* Task brief:
Below are entries; write every one of them out again exactly.

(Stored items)
Hf -3.087 -7.679 -11.559
O -4.864 -13.886 -11.26
O -4.869 -8.682 -11.264
O -6.74 -16.901 -10.557
O -6.725 -11.702 -10.559
O -1.593 -11.704 -10.554
O -6.708 -6.502 -10.56
O -6.673 -1.296 -10.57
O -2.145 -9.062 -10.246
O -3.918 -12.145 -9.652
O -3.913 -6.94 -9.653
O -3.922 -17.366 -9.646
Hf -5.613 -13.235 -9.367
Hf -0.484 -8.079 -9.416
Hf -5.6 -8.039 -9.363
Hf -5.596 -2.838 -9.351
Hf -5.639 -18.482 -9.323
Zr -2.689 -10.628 -8.97
Zr -7.847 -15.861 -8.905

* Output for this task:
Hf -3.087 -7.679 -11.559
O -4.864 -13.886 -11.26
O -4.869 -8.682 -11.264
O -6.74 -16.901 -10.557
O -6.725 -11.702 -10.559
O -1.593 -11.704 -10.554
O -6.708 -6.502 -10.56
O -6.673 -1.296 -10.57
O -2.145 -9.062 -10.246
O -3.918 -12.145 -9.652
O -3.913 -6.94 -9.653
O -3.922 -17.366 -9.646
Hf -5.613 -13.235 -9.367
Hf -0.484 -8.079 -9.416
Hf -5.6 -8.039 -9.363
Hf -5.596 -2.838 -9.351
Hf -5.639 -18.482 -9.323
Zr -2.689 -10.628 -8.97
Zr -7.847 -15.861 -8.905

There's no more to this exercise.